Brief ▸ Every line containing the word "computed" must be pulled from the records.

Saved data entries
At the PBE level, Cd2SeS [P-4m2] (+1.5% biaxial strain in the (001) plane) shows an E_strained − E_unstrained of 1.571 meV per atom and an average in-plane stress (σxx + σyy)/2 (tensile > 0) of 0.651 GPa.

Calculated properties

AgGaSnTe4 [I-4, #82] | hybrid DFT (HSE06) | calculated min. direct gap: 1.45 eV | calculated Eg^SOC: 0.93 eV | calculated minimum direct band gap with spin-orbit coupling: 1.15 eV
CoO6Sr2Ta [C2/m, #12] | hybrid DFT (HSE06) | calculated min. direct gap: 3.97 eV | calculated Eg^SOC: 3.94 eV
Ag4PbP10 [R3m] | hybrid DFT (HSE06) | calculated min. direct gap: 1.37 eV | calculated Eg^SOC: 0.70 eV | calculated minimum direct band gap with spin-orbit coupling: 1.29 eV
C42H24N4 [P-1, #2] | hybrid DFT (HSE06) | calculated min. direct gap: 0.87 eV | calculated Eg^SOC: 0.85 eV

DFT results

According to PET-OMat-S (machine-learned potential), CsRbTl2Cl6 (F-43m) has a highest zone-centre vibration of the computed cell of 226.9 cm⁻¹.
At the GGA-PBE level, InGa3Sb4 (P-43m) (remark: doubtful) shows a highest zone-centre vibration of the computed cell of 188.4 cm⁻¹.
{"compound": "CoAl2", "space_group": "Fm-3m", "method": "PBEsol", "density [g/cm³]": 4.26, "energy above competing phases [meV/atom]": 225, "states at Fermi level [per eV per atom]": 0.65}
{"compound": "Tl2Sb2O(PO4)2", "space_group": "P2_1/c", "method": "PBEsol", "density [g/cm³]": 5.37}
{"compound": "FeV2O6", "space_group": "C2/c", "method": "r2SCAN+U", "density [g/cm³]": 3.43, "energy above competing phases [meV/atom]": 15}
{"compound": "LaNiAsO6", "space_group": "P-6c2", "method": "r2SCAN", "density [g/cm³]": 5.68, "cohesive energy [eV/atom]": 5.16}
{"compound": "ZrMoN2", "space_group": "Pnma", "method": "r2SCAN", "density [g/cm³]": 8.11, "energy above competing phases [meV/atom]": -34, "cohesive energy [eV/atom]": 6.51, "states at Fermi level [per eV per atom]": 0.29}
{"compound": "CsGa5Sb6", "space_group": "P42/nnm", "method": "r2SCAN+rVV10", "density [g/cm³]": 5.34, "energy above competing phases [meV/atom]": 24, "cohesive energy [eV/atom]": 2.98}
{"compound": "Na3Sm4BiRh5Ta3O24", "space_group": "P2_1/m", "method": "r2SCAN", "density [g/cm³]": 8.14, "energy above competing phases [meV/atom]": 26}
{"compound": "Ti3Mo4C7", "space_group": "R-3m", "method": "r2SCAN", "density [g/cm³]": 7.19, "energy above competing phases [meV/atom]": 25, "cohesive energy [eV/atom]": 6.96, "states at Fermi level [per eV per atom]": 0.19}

Answer section ▸
According to PET-OMat-S (machine-learned potential), CsRbTl2Cl6 (F-43m) has a highest zone-centre vibration of the computed cell of 226.9 cm⁻¹.
At the GGA-PBE level, InGa3Sb4 (P-43m) (remark: doubtful) shows a highest zone-centre vibration of the computed cell of 188.4 cm⁻¹.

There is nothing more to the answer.